§ PROMPT
Beginning at the top of the listing, repeat each line exactly until the line with "[DFT-PBEsol] MgZnS2 (Cc): ΔE" has been repeated too.

★ ★ ★

[SCAN] TaNbC2 (C2/m), R-3m-ordered (remark: doubtful: it includes the strain energy of another functional's geometry): ΔE relative to the Cm configuration = -1.444 meV/atom
[DFT-HSE06] La4Pd3Rh (Cm), Cc-ordered (remark: doubtful: it includes the strain energy of another functional's geometry): ΔE relative to the Cm configuration = -3.114 meV/atom
[PBE0] Bi6Se4S2Te3 (P-1) (remark: doubtful: it includes the strain energy of another functional's geometry): ΔE relative to the Cm configuration = -0.108 meV/atom
[DFT-PBEsol] MgZnS2 (Cc): ΔE relative to the Cm configuration = 0.069 meV/atom
[DFT-HSE06] K2SrZn2Se3S (P-1): ΔE relative to the Cm configuration = -10.04 meV/atom
[DFT-r2SCAN] In2AsP (Pmn21): ΔE relative to the Cm configuration = -0.835 meV/atom
[HSE12] HfZr3Si8 (Cm), Imm2-ordered (remark: doubtful: it includes the strain energy of another functional's geometry): ΔE relative to the Cm configuration = 0.021 meV/atom
[vdW-DF3-opt1] ZrTeSe (P1), P1 order with 54% unlike pairs (remark: doubtful: it includes the strain energy of another functional's geometry): ΔE relative to the Cm configuration = 23.37 meV/atom
[sX-LDA] Mg2Cd2ZnS5 (P1), ordered P1 structure with 50% unlike-atom pairs (remark: doubtful: it includes the strain energy of another functional's geometry): ΔE relative to the Cm configuration = 1.745 meV/atom
[r2SCAN50] Al2SSeTe (P1), ordered P1 structure with 62% unlike-atom pairs (remark: doubtful: it includes the strain energy of another functional's geometry): ΔE relative to the Cm configuration = -12.01 meV/atom
[DFT-HSE06] Cu3AsSeS3 (Aem2) (remark: doubtful: it includes the strain energy of another functional's geometry): ΔE relative to the Cm configuration = 0.789 meV/atom
[TM] LiCu2TaSeS3 (Ima2) (remark: doubtful: it includes the strain energy of another functional's geometry): ΔE relative to the Cm configuration = 1.258 meV/atom
[DFT-PBEsol] Li2HgGeS3Se (Cc): ΔE relative to the Cm configuration = 5.073 meV/atom
[BEEF-vdW] Cu2HgGeSe3Te (Aem2) (remark: doubtful: it includes the strain energy of another functional's geometry): ΔE relative to the Cm configuration = 1.102 meV/atom
[HISS] ZrTi3B2 (P1), ordered P1 structure with 41% unlike-atom pairs (remark: doubtful: it includes the strain energy of another functional's geometry): ΔE relative to the Cm configuration = 4.272 meV/atom
[DFT-HSE06] Mg2Y2Rh4SnSi3 (C2/m) (remark: doubtful: it includes the strain energy of another functional's geometry): ΔE relative to the Cm configuration = 9.780 meV/atom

★ ★ ★

§ REPLY TO THE TASK
[SCAN] TaNbC2 (C2/m), R-3m-ordered (remark: doubtful: it includes the strain energy of another functional's geometry): ΔE relative to the Cm configuration = -1.444 meV/atom
[DFT-HSE06] La4Pd3Rh (Cm), Cc-ordered (remark: doubtful: it includes the strain energy of another functional's geometry): ΔE relative to the Cm configuration = -3.114 meV/atom
[PBE0] Bi6Se4S2Te3 (P-1) (remark: doubtful: it includes the strain energy of another functional's geometry): ΔE relative to the Cm configuration = -0.108 meV/atom
[DFT-PBEsol] MgZnS2 (Cc): ΔE relative to the Cm configuration = 0.069 meV/atom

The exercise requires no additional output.